_Brief_.
Copy out exactly the lines from the start of the data to the line containing "Al2CoS4, 1.95, 18.2". Include both.

Input data START

Estimates, from a fitted model

For each compound: ML-estimated band-gap energy [eV]; ML-estimated volume per atom [Å³]
INd₃O₄, 4.28, 19.2
GaSe₀.₄₉Te₀.₅₁ (R3m, rhombohedral), 1.62, 27
Be₀.₉Zn₀.₁Te₀.₈₂Se₀.₁₈, 2.81, 22
CuAuSe₃.₉₂S₀.₀₈ (P2₁/m, monoclinic), 0.62, 22
Al2CoS4, 1.95, 18.2
K₂O₃Ti, 4.21, 16.6
PbS₆Sb₂ (P3̄1m, trigonal), 1.38, 24
Be₂Sb₂Sr (P3̄m1, trigonal), 0.79, 23
SrCaSi₀.₀₅Sn₀.₉₅, 0.84, 35
Ga6Se7, 2.10, 24
Al0.96In0.04Se, 2.33, 24
Ca₀.₉₅Ba₀.₀₅Se, 4.01, 27
IOsS, 0.98, 24
Ge2SiSe4, 1.82, 26
HoLa₃Se₆, 1.36, 27
TaTiAl₀.₈₅Ga₀.₁₅O₆, 3.58, 10.6
Zn₀.₀₃Cd₀.₉₇Se, 1.75, 28
Ag₅Ca₂S₆Y, 2.01, 21
FeGeKO₄, 2.97, 15.6
Sb₂Se₂.₄₄S₀.₅₆, 1.19, 27
LaOBr₀.₁₇I₀.₈₃, 4.83, 25
Cl₄I₂OsS₂Sb₂, 1.46, 29
AsIO, 2.54, 25
In₃RbSb₆Se₁₄, 1.25, 28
Estimates, from a fitted model

# ML-estimated bandgap [electron volts]; ML-estimated Debye temperature [K]; ML-estimated atomic volume [Å³]; ML-estimated thermal conductivity λ [W/(m K)]; ML-estimated point of fusion [K]
Na<sub>2</sub>PbS<sub>4</sub>Sr: 2.3 225 24.5 1.2 1125
Li2MgGeO4: 6.0 587 10.88 7.8 1723
SF: 4.5 152 19.64 2.0 189
K<sub>3</sub>Cr<sub>2</sub>P<sub>3</sub>S<sub>11.95</sub>O<sub>0.05</sub>: 1.5 231 24.6 1.2 962
Cs2TeI2Cl4: 2.0 126 36.0 0.44 832
K7YbW8O29: 3.1 279 15.68 1.7 1230
Cs<sub>0.19</sub>Rb<sub>0.81</sub>SnI<sub>3</sub>: 1.6 115 43.3 0.30 643
InHSe: 1.9 162 22.6 2.0 557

Approximate values from a learned model for possibly hypothetical materials (not first-principles results).

At the ML-HSE06 level, a (0001)-oriented Na3LaAlSiTe6 surface [R-3, no. 148] (from the bulk band edges) shows an IP of 4.54 eV.

According to ML-r²SCAN, the strontium yttrium cobalt oxide Sr2YCoO5 [P1, no. 1] has a total (electronic + ionic) dielectric constant of 19.0.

A fitted model's guesses for possibly hypothetical materials:

Task: estimate the ML-r2SCAN result for C24H12 [P21/c].
Answer: shear modulus μ 11.6 GPa

Q: What does ML-r2SCAN+rVV10 give for GaRh3Te8 [P-31c]?
A: The predicted band gap Eg is 0.00 eV.

Q: What does ML-r2SCAN give for In and Zr on each other's sites in Zr3In [I-4] (charge: 0)?
A: The formation energy of a pair of neighbouring anti-site defects is 1.03 eV.

Task: estimate the ML-r2SCAN result for LiGaNbN3 [P21].
Answer: shear modulus μ 55 GPa

Q: What does ML-r2SCAN give for the BePd–AlP(001) interface?
A: The interface energy is 0.93 J/m².

Q: What does ML-r2SCAN give for an amorphous SiO2/HfO2 gate stack with 3.6×10¹⁴ cations/cm² in its 50% B–50% Yb oxide dipole layer (remark: a learned potential made the glass; this method failed a lab check; the HfO2 is largely crystalline)?
A: The gate threshold voltage shift is -0.196 V.

Q: What does ML-r2SCAN+rVV10 give for AgMg(110)/δ-MoN-structured MoN(0001) (remark: this method failed a lab check)?
A: The interfacial cleavage energy is 2.41 J/m².

Q: What does ML-HSE06+D3 give for AlTe2O4F3 [C2/c]?
A: The predicted band gap Eg is 5.11 eV.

Learned estimates of DFT results for known or invented materials

Task: estimate the ML model of the study of a defect (r2SCAN, against HSE06's band edges, with one trapped carrier's self-interaction removed) result for Gd on the Mg site in ordered MgSe0.5S0.5 (P63/mmc) (remark: further charges may be stable).
Answer: energy of formation of the defect with the Fermi energy at the gap centre, in the growth limit that favours it -0.68 eV

Q: What does ML-r2SCAN+rVV10 with HSE06 band edges give for Se on S's site in W2Se2SO (Pmm2) (in the growth that favours it most) (remark: further charges may be stable)?
A: The formation energy for E_F in the middle of the band gap is -0.12 eV.

Q: What does an ML model of the study of a defect (r2SCAN, against HSE06's band edges) give for interstitial O in Mg4USnO8 (magnesium uranium tin oxide) (Immm) (remark: further charges may be stable)?
A: The energy of formation of the defect with the Fermi energy at the gap centre, in the growth limit that favours it is 0.87 eV.

Task: estimate the ML model of the study of a defect (r2SCAN+rVV10, against HSE06's band edges, with one trapped carrier's self-interaction removed) result for Li on the Cd site in ordered CdTe0.75S0.25 (Pmm2) (remark: further charges may be stable).
Answer: energy of formation of the defect with the Fermi energy at the gap centre, in the growth limit that favours it 0.32 eV

Q: What does an ML model of the study of a defect (r2SCAN+rVV10, against HSE06's band edges) give for Pm on the Bi site in BiS2 (bismuth sulfide) (C2/m) (remark: further charges may be stable)?
A: The energy of formation of the defect with the Fermi energy at the gap centre, in the growth limit that favours it is 0.35 eV.

Q: What does an ML model of the study of a defect (r2SCAN, against HSE06's band edges) give for S on the O site in calcium titanate-type Al2MgO4 (remark: further charges may be stable)?
A: The energy of formation of the defect with the Fermi energy at the gap centre, in the growth limit that favours it is 3.25 eV.

Q: What does ML-r2SCAN with HSE06 band edges give for a La vacancy in LaPS (Pnma) (in the growth that favours it most) (remark: further charges may be stable)?
A: The formation energy for E_F in the middle of the band gap is 2.77 eV.

Q: What does ML-r2SCAN+rVV10 with HSE06 band edges give for La on the Hg site in ordered Hg0.25Zn0.75Te (I-42m) (in the growth that favours it most) (remark: further charges may be stable)?
A: The formation energy for E_F in the middle of the band gap is 2.00 eV.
Approximate values from a learned model for materials that may not exist (not calculations).

tetragonal Sc21Hf3Si8N8 (space group No. 107), neutral N monovacancy, μ_N at the N-rich limit by ML-DFT (r2SCAN) -> formation energy 4.31 eV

Cd0.375Hg0.625S/Zn0.4375Cd0.5625S0.4375Se0.5625 heterojunction, pseudomorphic on MgS0.75Te0.25(001)
functional: ML-HSE06 + spin-orbit coupling
remark: this method failed a lab check
conduction-band edge of Zn0.4375Cd0.5625S0.4375Se0.5625 above that of Hg0.625Cd0.375S: 0.96 eV

RbBeN (space group P63/mmc)
functional: ML-r2SCAN
shear modulus: 36.4 GPa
Estimates, from a fitted model

# ML-estimated band gap [eV]; ML-estimated static dielectric constant; ML-estimated Young modulus [gigapascals]
Ag3SBr0.64I0.36 1.03, 15, 30.1
RbHo(SeO3)Br2 4.45, 6.9, 27.6
zirconium hafnium fluoride Zr0.1Hf0.9F4 8.61, 9, 124
Pb0.4Ca0.3Sr0.3W0.25Mo0.75O4 3.51, 14, 80
barium magnesium telluride Ba0.78Mg0.22Te 2.65, 12, 45.4
thulium tantalum oxide TmTaO4 5.08, 17, 193
nickel copper aluminum oxide Ni0.62Cu0.38Al2O4 2.80, 9, 241
aluminum gallium nitride Al0.82Ga0.18N 5.37, 9, 304
lutetium telluride Lu2Te3 1.22, 16, 58
Bi1.4SbP0.6O2 1.22, 64, 58
magnesium lithium indium telluride Mg2LiInTe4 2.23, 8, 30.8
ClO3 6.58, 5.2, 16.2
Dy0.05Tb2.95FeGaS7 (P63) 1.42, 15, 83
K3Bi2Br9 2.63, 13, 17.5
RbLi3Tb2Te5 1.54, 13, 41.2
mercury bismuth vanadium selenide Hg2BiVSe6 1.08, 29, 37.6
At the ML-r²SCAN level, orthorhombic Ag7NiF12 (Ccce) shows a bulk modulus B_0 of 63 GPa.
At the ML-r²SCAN level, trigonal KMg3Ga8 (P3m1) shows a bulk modulus B_0 of 50.6 GPa.
According to ML-r2SCAN+rVV10, monoclinic TiSnWO7 (P2_1/m) has a bulk modulus B_0 of 110 GPa.
According to ML-r2SCAN+rVV10, tetragonal Pt2CO6 (P4_2/mnm) has a bulk modulus B_0 of 244 GPa.
At the ML-r²SCAN level, NaOH (P4/nmm) shows a bulk modulus B_0 of 32.7 GPa.
At the ML-r²SCAN level, hexagonal TaRhZn (P6_3/mmc) shows a bulk modulus B_0 of 209 GPa.
At the ML-r2SCAN+U level, rhombohedral Zn4MnO5 (R3m) shows a bulk modulus B_0 of 142 GPa.
At the ML-r²SCAN level, tetragonal Y2CoCuTe (P4/mmm) shows a bulk modulus B_0 of 76 GPa.
According to ML-r²SCAN, monoclinic RbTlClF6 (P2_1/c) has a bulk modulus B_0 of 19.2 GPa.
According to ML-r²SCAN, tetragonal MgPd5Au2 (I4/mmm) has a bulk modulus B_0 of 159 GPa.
According to ML-r²SCAN, monoclinic ordered FeGa1.5Al2.5 (Cm) has a bulk modulus B_0 of 103 GPa.
At the ML-r2SCAN+rVV10 level, tetragonal Ca9Se4S4Cl2 (P4/mmm) shows a bulk modulus B_0 of 51.7 GPa.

Estimates from a network trained on simulations for possibly hypothetical materials (not first-principles results):

ML-DFT (r2SCAN) run on gallium tantalum oxide GaTaO4 (#30) finished: r2SCAN electronic dielectric constant = 4.64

Input data END

_Result_.
Estimates, from a fitted model

For each compound: ML-estimated band-gap energy [eV]; ML-estimated volume per atom [Å³]
INd₃O₄, 4.28, 19.2
GaSe₀.₄₉Te₀.₅₁ (R3m, rhombohedral), 1.62, 27
Be₀.₉Zn₀.₁Te₀.₈₂Se₀.₁₈, 2.81, 22
CuAuSe₃.₉₂S₀.₀₈ (P2₁/m, monoclinic), 0.62, 22
Al2CoS4, 1.95, 18.2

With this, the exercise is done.